▶ REQUIREMENT
A word-for-word transcription of the listing is all that is needed.

▶ DATASET EXCERPT

Computed values

Crystal & Case & Theory & Remark & Result \\
\hline
adsorbate-free GaAs(110) & reaction Te (adatom) + As (top layer) → Te (top layer) + As (adatom) (an adatom's exchange into the top layer), periodic surface cell, 1.35 nm² & HSE06-D3(BJ)//r2SCAN+rVV10 & not checked against measurements; a spin crossing wasn't calculated; its electronic state is in doubt & energy barrier 0.98 eV; reverse activation energy 0.87 eV \\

▶ TASK RESULT
Computed values

Crystal & Case & Theory & Remark & Result \\
\hline
adsorbate-free GaAs(110) & reaction Te (adatom) + As (top layer) → Te (top layer) + As (adatom) (an adatom's exchange into the top layer), periodic surface cell, 1.35 nm² & HSE06-D3(BJ)//r2SCAN+rVV10 & not checked against measurements; a spin crossing wasn't calculated; its electronic state is in doubt & energy barrier 0.98 eV; reverse activation energy 0.87 eV \\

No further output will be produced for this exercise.